Work instruction: Copy each line of the records that holds the string "part".

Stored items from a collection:

++++++++++

# A fitted model's guesses

According to ML-r2SCAN+rVV10, the PrOI (001)/TiC (100) interface has a shortest interatomic distance across the interface of 3.38 angstrom.
According to ML-r2SCAN+U, MnCrO4 [Cmcm] has a largest phonon band gap of 280 cm⁻¹.
According to ML-DFT-r2SCAN, MoMn2P12 [C2/c] has an estimated dE_g/d ln V of -0.14 eV.
At the ML-DFT-r2SCAN level, CsLi$_2$CuF$_7$ [Cm, No. 8] shows a normal-incidence reflectivity from ε$_∞$ of 0.087.
According to ML-r2SCAN+rVV10, SrGa$_2$Se$_2$S$_2$ [P$\bar{1}$, No. 2] has a stiffness coefficient c$_{66}$ of 22.7 GPa.
At the ML-r2SCAN+rVV10 level, Na$_2$ZnTeS [P3m1, No. 156] shows a vibrational Helmholtz free energy at 50 K of 26.8 meV/atom.
According to ML-DFT-r2SCAN, Sc$_4$Ti$_5$Al$_3$In$_4$Ga$_{16}$ [P1, No. 1] has a universal anisotropy of 0.153.
At the ML-r2SCAN+rVV10 level, Cs$_2$Bi$_{14}$Se$_{15}$O$_7$ [Pccm, No. 49] (absolute temperature 300 K) shows a lattice contribution to the thermal diffusivity of 0.40 mm²/s.
At the ML-DFT-r2SCAN level, MgRu$_2$O$_5$ [Pmn2$_1$, No. 31] shows a dip reflectivity R$_{dip}$ of 21.4 %.
According to ML-DFT-r2SCAN, ScTaAu [P4/nmm, No. 129] has a volume-normalized absorption cross section of a small nanosphere in water (400–700 nm) of 14.2 μm²/μm³.
According to ML-DFT-r2SCAN, ZrGe$_7$ [Pmma, No. 51] has a density of states at the Fermi level of 0.175 per eV per atom.
At the ML-r2SCAN+rVV10 shifted to the HSE06 gap level, Cs3TlW2S8 [Pc] shows an ideal PCE at 0.5 μm absorber thickness (direct transitions only) of 5.9 %.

Properties predicted by machine learning for real and hypothetical materials (not calculations):

1. β-Ga2O3(010) contacted by ScGa3: ML-r²SCAN interface energy -0.28 J/m²
2. Na3TlF6 (space group Pna21), temperature: 300 K: ML-r²SCAN isotopically pure lattice thermal conductivity 0.99 W/(m K)
3. YAgCdTe3 (space group P21): ML-r²SCAN+rVV10 hole mass 0.54 m_e
4. In2GeSe (space group I-42d): ML-r²SCAN+rVV10 hole mass 0.61 m_e
5. SrTiO3/LaAl0.5Y0.5O3 interface, coherently strained to (001)-oriented LaAl0.5Y0.5O3: an ML model of a dielectric-dependent hybrid + SOC (remark: this method failed a lab check) hole barrier from the first layer into the second 0.44 eV
6. MgSnSbP (space group Cc), O_P defect: ML-r²SCAN+rVV10 with HSE06 band edges (remark: further charges may be stable) transition level above valence band (+1/0) 0.36 eV
7. ZnSiO3 (space group C2/c), F_O defect, under the most favorable growth conditions for the defect: ML-r²SCAN with HSE06 band edges (remark: further charges may be stable) formation energy with Fermi level in mid gap -0.11 eV
8. PdGa7Rh8F48 (space group R-3): ML-r²SCAN mean electron effective mass 23.2 m_e
9. Mg2Pd7 (space group P-3m1): ML-r²SCAN formation energy -0.39 eV/atom
10. La2Bi4O9 (space group P21/c): ML-r²SCAN static dielectric constant 33.2
11. amorphous SiO2/HfO2 stack with a layer of titanium oxide at a cation areal density of 10.9×10¹⁴ cm⁻²: ML-r²SCAN (remark: a learned potential made the glass; this method failed a lab check; the HfO2 is largely crystalline) threshold shift -0.090 V
12. Sr2Si(101) surface (space group Pnma), from the bulk band edges: ML-r²SCAN ionization energy 2.74 eV
13. Pb(001) on Ta2B(101) (CuAl2 structure): ML-r²SCAN+rVV10 (remark: this method failed a lab check) work of separation 2.34 J/m²
14. Ca2Th2C5(201) surface (space group Pbam): ML-RPBE adsorption energy of N by RPBE -1.56 eV
15. CsSr4YAs4 (space group Pmc21): ML-HSE06 electronic permittivity 6.49
16. In2WO4 (space group P-3m1): ML-r²SCAN+U (remark: without LO-TO splitting) highest zone-center phonon frequency 943 cm-1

Estimates from a network trained on simulations for real and hypothetical materials:

ML-r²SCAN run on amorphous Hf60Nb18Ta18Al4 oxide (remark: a learned potential made the glass) finished: static k value = 19.1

Learned estimates of DFT results (not first-principles results)

| Formula | Symmetry | System | Method | Remark | Result |
|---|---|---|---|---|---|
| Br12 H3 Tl1 W2 | Pm | - | ML-r²SCAN+U+rVV10 | - | hole effective mass m_p* 2.58 m0 |
| Bi3As5O12 | I-43m | - | ML-DFT-r2SCAN | - | estimated E_gap 3.59 eV |
| PdSn/indium arsenide (100) Schottky junction | - | - | ML-DFT-r2SCAN | - | areal energy density of the interface 0.79 J m-2 |
| Nb₂Se₃/zinc telluride (001) Schottky junction | - | - | ML-DFT-r2SCAN | - | areal energy density of the interface 0.66 J m-2 |
| Dy2 In1 K3 Se6 | Pm | Cl(Se) | ML-r²SCAN+rVV10 with HSE06 band edges | further charges may be stable; 4f levels left out | transition level ε(1+/0) measured from the VBM 2.04 eV |
| Si-Y-Ti-O glass (cation ratio Si:Y:Ti = 60:29:11) | - | - | an ML model of a learned potential | - | mass density ρ_m 3.22 g/cm^3 |
| K2PbOTe | P-1 | (011) surface | ML-DFT-r2SCAN | - | ionization potential (IP) 3.71 eV |
| La3 Pt1 | Pm-3n | - | ML-DFT-r2SCAN | - | formation enthalpy -0.61 eV atom⁻¹ |
| Tl2RaS2 | R-3m | - | ML-r²SCAN+rVV10 | - | average electron effective mass 0.48 m0 |
| Cu2 Hf1 Pd5 | P6/mmm | - | ML-DFT-r2SCAN | - | formation enthalpy -0.44 eV atom⁻¹ |
| Co2 V1 Zn1 | Fm-3m | - | ML-DFT-r2SCAN | without LO-TO splitting | highest optical phonon frequency at Γ 279 cm^-1 |
| CaAu₅/H-terminated diamond (100) Schottky junction | - | - | ML-r²SCAN with HSE06 band edges | this method failed a lab check | n-type Schottky barrier 4.23 eV |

Estimates, from a fitted model

For each compound: ML-estimated melting point [kelvins]; ML-estimated atomic volume Ω [Å³/atom]; ML-estimated energy of formation [eV/at.]; ML-estimated highest phonon frequency [wavenumbers]
I4/mmm Lu₇Mo 1571 27.6 -0.06 157
Rb4Ag12S13 832 23.2 -0.41 332
SrTaFe₃O₈ 1795 12.55 -2.37 811
HoPrO3 2449 14.73 -3.83 601
Rb₃TbI₆ 933 47.9 -1.68 149
Ba₆La₄Hf₃Te₈S₁₀ 1798 30.3 -2.03 340
Ni₇Sb₂ 1409 12.55 -0.21 258
Ba₂Al 880 43.1 -0.15 190
F4̄3m CdIn₀.₅₁Cu₂.₄₉Se₄ 1092 22.8 -0.40 224
EuAuO₃ 1536 13.83 -1.83 628
Li₂InB₂H₁₁ 427 10.48 -0.14 2509
Ba₂AsO₃N 1456 17.49 -2.17 1017
CuFeSiO₄ 1364 10.60 -2.06 937
K₉Bi₄I₃Br₁₈ 774 36.0 -1.32 178
GeIr₃ 1801 14.14 -0.18 251
CaCrGa₂ 1247 19.16 -0.32 256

C4Li3Cl2NS (P2_1/c) by ML-r2SCAN + spin-orbit coupling => spin-splitting strength α in the conduction band 0.0000 eV Å
Na3LiTi2O6 (C2/m) by ML-r2SCAN + spin-orbit coupling => spin-splitting strength α in the conduction band 0.0000 eV Å
RaMgSiS4 (P2_1/m) by ML-r2SCAN + spin-orbit coupling => spin-splitting strength α in the conduction band 0.0000 eV Å
RbKBa2F6 (Fm-3m) by ML-r2SCAN + spin-orbit coupling => spin-splitting strength α in the conduction band 0.0000 eV Å
Ba2InAlTe5 (Cm) by ML-r2SCAN + spin-orbit coupling => spin-splitting strength α in the conduction band 0.3449 eV Å
Ba5La6Gd4Zn5O25 (P-1) by ML-r2SCAN + spin-orbit coupling => spin-splitting strength α in the conduction band 0.0000 eV Å
CsK2NpO5 (Immm) by ML-r2SCAN + spin-orbit coupling => spin-splitting strength α in the conduction band 0.0000 eV Å
Cu2HgSnS4 (I-42m) by ML-r2SCAN + spin-orbit coupling => spin-splitting strength α in the conduction band 0.3232 eV Å
W12H10Br2N2Zn (P-1) by ML-r2SCAN + spin-orbit coupling => spin-splitting strength α in the conduction band 0.0000 eV Å
LaPtO2N (Immm) by ML-r2SCAN + spin-orbit coupling => spin-splitting strength α in the conduction band 0.0000 eV Å
(PH4)2SnF6 (P-3m1) by ML-r2SCAN + spin-orbit coupling => spin-splitting strength α in the conduction band 0.0000 eV Å
Rb2K4Ca2O5 (C2/m) by ML-r2SCAN + spin-orbit coupling => spin-splitting strength α in the conduction band 0.0000 eV Å
La2Te3 (C2/m) by ML-r2SCAN + spin-orbit coupling => spin-splitting strength α in the conduction band 0.0000 eV Å
Sc5Tl6HgBi3Se15 (P2_1/m) by ML-r2SCAN + spin-orbit coupling => spin-splitting strength α in the conduction band 0.0000 eV Å
CsTl2VTe4 (I-42m) by ML-r2SCAN + spin-orbit coupling => spin-splitting strength α in the conduction band 0.2493 eV Å
HNpF4 (P4/mmm) by ML-r2SCAN + spin-orbit coupling => spin-splitting strength α in the conduction band 0.0000 eV Å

# Surrogate-model predictions for real and hypothetical materials

formula; symmetry; system; functional; remark; result
B6MnO18Sr6Y; P-1; -; ML-r²SCAN+U; -; ΔH_f -3.12 eV/atom
Ba2Ge2NiO7; P-42_1m; -; ML-DFT-r2SCAN; without LO-TO splitting; ω_max(Γ) 831 cm-1
MnS3Zn2; Pbcm; -; ML-r²SCAN+rVV10; -; hole effective mass 1.85 mₑ
B-terminated NbB2 (0001) (aluminium diboride structure) covered by AgMg (110); -; -; ML-r²SCAN+rVV10; this method failed a lab check; W_sep 2.68 J/m^2
amorphous HfO2–Al3Be interface; -; -; ML-DFT-r2SCAN; "a learned potential made the glass; this method failed a lab check"; eWF 3.48 eV
BiO6Ti2; C2/c; (310) surface plane; ML-DFT-r2SCAN; -; surface energy 0.70 J/m^2
SSiY2; Cmcm; -; ML-DFT-r2SCAN; without LO-TO splitting; ω_max(Γ) 354 cm-1
Cu2MnS2V; P3; -; ML-DFT-r2SCAN; without LO-TO splitting; ω_max(Γ) 346 cm-1
CaHf2Mg2O15Sr2Ti3; Pmna; -; ML-DFT-r2SCAN; -; hole effective mass 2.89 mₑ
Er2GeSb2S7; R3m; -; ML-DFT-r2SCAN; 4f levels left out; predicted bandgap energy 0.87 eV
amorphous HfO2–crystalline NbPd interface, interfacial oxygen 7 nm⁻²; -; -; ML-DFT-r2SCAN; "a learned potential made the glass; this method failed a lab check"; eWF 4.39 eV
Br6KU; Cc; -; ML-r²SCAN+rVV10; -; conduction-band effective mass 12.0 mₑ
BaO50SeSn8Ti17; P2_1/m; -; ML-DFT-HSE06; -; electronic part of the relative permittivity (ε_el) 4.61
Pd3Rh3Sc2Zr; C2/m; -; ML-DFT-r2SCAN; -; compression modulus 169 GPa
W5Si3 (101) (W5Si3 structure) covered by Pt (001); -; -; ML-r²SCAN+rVV10; this method failed a lab check; W_sep 5.08 J/m^2
Hf5Ga3 on GaN(0001); -; -; ML-DFT-r2SCAN; -; interface energy -0.24 J/m^2
La5AgAl4; P4/mmm; -; ML-DFT-r2SCAN; -; rigidity modulus 25.5 GPa
DyPd2In; Fm-3m; -; ML-DFT-r2SCAN; -; free-carrier plasma frequency 5.92 eV
amorphous Se64Ta25Si11 oxide; -; -; ML-DFT-r2SCAN; a learned potential made the glass; static relative permittivity 11.8
Ni3Al on amorphous ZrO2; -; -; ML-DFT-r2SCAN; "a learned potential made the glass; this method failed a lab check"; eWF 4.17 eV
amorphous Si0.41C0.31N0.15H0.13 (2.388 g/cm3); -; -; ML-DFT-r2SCAN; a learned potential made the glass; static relative permittivity 8.8
CuNb2O8Sn3; C222_1; -; ML-DFT-HSE06; -; predicted bandgap energy 0.44 eV
amorphous Sb45S31Te16Ge8; -; -; ML-r²SCAN+rVV10; a learned potential made the glass; elastic modulus (E) 23.2 GPa
amorphous La0.57Hf0.22Zr0.21O1.42N0.19; -; -; ML-r²SCAN+rVV10; a learned potential made the glass; material density 6.73 g/cm3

According to ML-r²SCAN+rVV10 with HSE06 band edges, orthorhombic InSbS₃(001)/trigonal GeO₂(101̄0) has a VBO (film − the substrate) of 2.6 eV.
At the ML-r²SCAN+rVV10 with HSE06 band edges level, tetragonal SnO(001)/rhombohedral ZnSnF₆(011̄2) shows a VBO (film − the substrate) of 6.2 eV.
Values estimated by a neural network for real and hypothetical materials.

Formula, Symmetry, Theory, Estimated E_gap [eV]
AlNb5, Cmmm, ML-r2SCAN+rVV10, 0.00
SnIn2MgN4, P4222, ML-r2SCAN+rVV10, 0.84
FrBBr4, F-43m, ML-r2SCAN+rVV10, 4.57
RbNF6, R-3, ML-DFT (r2SCAN), 3.18
Ta6PtAl2, P-62m, ML-DFT (r2SCAN), 0.00
SnRb2Te3, C2/m, ML-DFT (r2SCAN), 1.13
Y3Ir4Tl2, I4/mmm, ML-DFT (r2SCAN), 0.00
RhSrBa3O6, R-3c, ML-DFT (r2SCAN), 0.12
CdAu2SnSe3S, Cm, ML-r2SCAN+rVV10, 0.35
Nb3Se2S4, P42/n, ML-DFT (r2SCAN), 0.00
Rb2MgCuAs2, Ibam, ML-r2SCAN+rVV10, 0.00
CuScSnS3, Pnma, ML-DFT (r2SCAN), 1.18
Ru3Al2Hf, Cmmm, ML-DFT (PBEsol), 0.00
Pd9Mg2Ca, P4/mmm, ML-DFT (r2SCAN), 0.00
Cr4Zn8Al3Ba9, P1, ML-DFT (r2SCAN), 0.00
Sc2Ce2ZrZn6, C2/m, ML-r2SCAN+rVV10, 0.00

Surrogate-model predictions for known or invented materials (not first-principles results).

ML-r2SCAN meta-GGA run on ScWAs3 [Cm, No. 8], (010) slab finished: work function φ = 4.52 eV
ML-r2SCAN meta-GGA run on Li2CuSnGaSe5 [C2221], (201) surface finished: specific surface energy = 0.42 J m⁻²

Approximate values from a learned model for possibly hypothetical materials (not calculations):

Calculations on Th₄MoO₁₀ [R-3m] with ML-r²SCAN+U yield an effective mass of a hole (m*_h) of 5 m_e.
With ML-r²SCAN+U, we obtain for TaTi₃Co₄O₁₆ [Pmmn] an effective mass of a hole (m*_h) of 3 m_e.
Calculations on Ba₂LaNbO₆ [I4/m] with ML-r2SCAN yield an effective mass of a hole (m*_h) of 3.0 m_e.
With ML-r²SCAN+rVV10, we obtain for CaMnTe₂ [P4₂/nnm] an effective mass of a hole (m*_h) of 0.7 m_e.
With ML-r²SCAN+rVV10, we obtain for MoSO [P-6m2] an effective mass of a hole (m*_h) of 0.9 m_e.
With ML-r²SCAN+rVV10, we obtain for Tc₃Se₄I [P4₂/m] an effective mass of a hole (m*_h) of 2.0 m_e.
Calculations on SnS2Br2 [P-1] with ML-r²SCAN+rVV10 yield an effective mass of a hole (m*_h) of 1.6 m_e.
Calculations on C₆H₆BiCl₄N₃ [P-1] with ML-r²SCAN+rVV10 yield an effective mass of a hole (m*_h) of 5 m_e.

Machine-learning estimates for real and hypothetical materials (not calculations).

Cu3Sn [P63/mmc] by ML-r2SCAN, quasi-harmonic to first order => mean linear thermal expansion coefficient at 300 K from r2SCAN 19.6 ppm/K
Sr2ScNbO6 [I4/m], (100) surface by ML-r2SCAN => ionization potential (IP) 6.01 eV
Sn4I7Br [P3m1] by ML-r2SCAN+rVV10 => hole effective mass 1.36 mₑ
K3Ni2O4 [Cmcm] by ML-HSE06 => electronic part of the relative permittivity (εel) 3.55
CoPO3 [C2/c], at 300 K by ML-r2SCAN+U => isotopically pure lattice thermal conductivity 4.2 W/(m K)
WZrTeO8 [P3m1] by ML-HSE06 => electronic part of the relative permittivity (εel) 3.53
Cl2B [Pnnm], at 300 K by ML-r2SCAN => isotopically pure lattice thermal conductivity 1.15 W/(m K)
interface of Si1−xGex (x = 0.625) with Si1−xGex (x = 0.65625), strained to Si0.25Ge0.75 (001) by ML-HSE06+SOC (remark: this method failed a lab check) => valence-band offset (Si0.375Ge0.625 minus Si0.34375Ge0.65625) -0.02 eV
amorphous SiO2/HfO2 with an oxide layer of 75% Sr and 25% Dy by ML-r2SCAN (remark: a learned potential made the glass; this method failed a lab check; the HfO2 is largely crystalline) => Vth change -1.004 V
Y2O3 (yttrium oxide) [Ia-3], scandium-on-yttrium substitution (ScY) by ML-HSE06 (remark: further charges may be stable) => charge-state transition level (−/0) referenced to the VBM 5.50 eV
amorphous Mg57Al26Si17 oxide by ML-r2SCAN (remark: a learned potential made the glass) => ΔEf -2.95 eV/atom
Ta7Hf9 [P-1] by ML-r2SCAN => K0 136 GPa
Sr3Pt on amorphous SiO2 by ML-r2SCAN (remark: a learned potential made the glass) => unrelaxed W_sep 2.36 J/m2
Al2Ba3Mg3 [P-62m], neutral vacancy on the magnesium sublattice (VMg), Mg-rich by ML-r2SCAN => defect formation enthalpy ΔHf 0.59 eV
Al6Sr5 [C2/m] by ML-r2SCAN => K0 31.8 GPa
Nb (niobium), dilute S solute by ML-r2SCAN => dissolution energy from the elemental solute -0.95 eV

++++++++++

Task output:
BaO50SeSn8Ti17; P2_1/m; -; ML-DFT-HSE06; -; electronic part of the relative permittivity (ε_el) 4.61
K3Ni2O4 [Cmcm] by ML-HSE06 => electronic part of the relative permittivity (εel) 3.55
WZrTeO8 [P3m1] by ML-HSE06 => electronic part of the relative permittivity (εel) 3.53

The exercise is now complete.